**Aim of the task:** Check each line of the data below for the word "r²SCAN", then extract the ones that have it.

(Beginning of Task input)

Compound  Symmetry  System  Method  Remark  Result  experiment
tetragonal Ga13Sb8P5  I-4  -  r2SCAN meta-GGA  -  volume 25.2 Å³ per atom  -
tetragonal BaGa2Te4  P4/nbm  temperature: 300  r²SCAN+rVV10  -  lattice thermal conductivity along c at 300 K by the Boltzmann equation in r2SCAN 2.83 W/(m K)  -
Tl2RuO4  Pnma  -  r²SCAN+U  -  energy of formation -0.80 eV per atom  -
tetragonal Cu2(NH3)4SO4  I-4  -  r²SCAN, with a whole hole  -  cross-section at the first peak of the O K edge with a whole hole 2.017 Mb; first peak of the O K edge with a whole hole 535.5 eV; first inflection of the O K edge with a whole hole 535.0 eV; tallest peak of the O K edge with a whole hole 536.5 eV  -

(End of Task input)

**Answer to this exercise:**
tetragonal BaGa2Te4  P4/nbm  temperature: 300  r²SCAN+rVV10  -  lattice thermal conductivity along c at 300 K by the Boltzmann equation in r2SCAN 2.83 W/(m K)  -
Tl2RuO4  Pnma  -  r²SCAN+U  -  energy of formation -0.80 eV per atom  -
tetragonal Cu2(NH3)4SO4  I-4  -  r²SCAN, with a whole hole  -  cross-section at the first peak of the O K edge with a whole hole 2.017 Mb; first peak of the O K edge with a whole hole 535.5 eV; first inflection of the O K edge with a whole hole 535.0 eV; tallest peak of the O K edge with a whole hole 536.5 eV  -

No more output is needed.